Everything from the line that holds "WMo2ReS8 & - &" to the end of the entries below should be printed again, word for word, and nothing more.

- - - - -

According to LAK on r2SCAN geometries, Si-site-doped SiGe (F-43m) with 2.2×10²⁰ B atoms per cm³ (0.926% of that sublattice) (ordered alloy, periodic array of neutral dopants, at the undoped r2SCAN lattice, no spin-orbit coupling) (remark: the same calculation in HSE06 missed its lab check) has a plasma effective mass of holes (undoped host, rigid bands, same carrier density) of 0.304 mₑ and an unscreened plasma frequency ħω_p (rigid-band model of the undoped host, same hole density) of 0.991 eV.
According to LAK on r2SCAN geometries, Si (Fd-3m) with Sb on 3.12% of the Si sites (1.5×10²¹ cm⁻³) (periodic array of neutral dopants, at the undoped r2SCAN lattice, no spin-orbit coupling) (remark: the same calculation in HSE06 missed its lab check) has an electron effective mass from the plasma frequency (undoped host, rigid bands, same n) of 0.388 mₑ and an unscreened ħω_p (undoped host, rigid bands, same electron concentration) of 2.35 eV.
Calculated properties

crystal & symmetry & system & method & remark & result \\
\hline
ScInPbCl6 & P312 & - & r2SCAN0 & - & computed E$_g$^dir 5.392 eV \\
KNp2Te6 & Immm & - & WC & doubtful: the k-mesh, or the interpolation on it, may be too coarse & highest spin moment of any atom 3.329 μ_B \\
LaRhPdSbAs & P4/nmm & -4.5% biaxial strain in the (001) plane & r2SCAN+rVV10 & doubtful & DOS within ~0.2 eV of E$_F$ 0.407 states/eV per atom \\
WMo2ReS8 & - & sheet & DFT-PBEsol & - & DOS within ~0.2 eV of E$_F$ 0.592 states/eV per atom \\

With r2SCAN+rVV10, we obtain for cubic LiAgTe (space group F-43m, No. 216) an average volume per atom of 23.7 Å³/atom.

- - - - -

### [Your response]
WMo2ReS8 & - & sheet & DFT-PBEsol & - & DOS within ~0.2 eV of E$_F$ 0.592 states/eV per atom \\

With r2SCAN+rVV10, we obtain for cubic LiAgTe (space group F-43m, No. 216) an average volume per atom of 23.7 Å³/atom.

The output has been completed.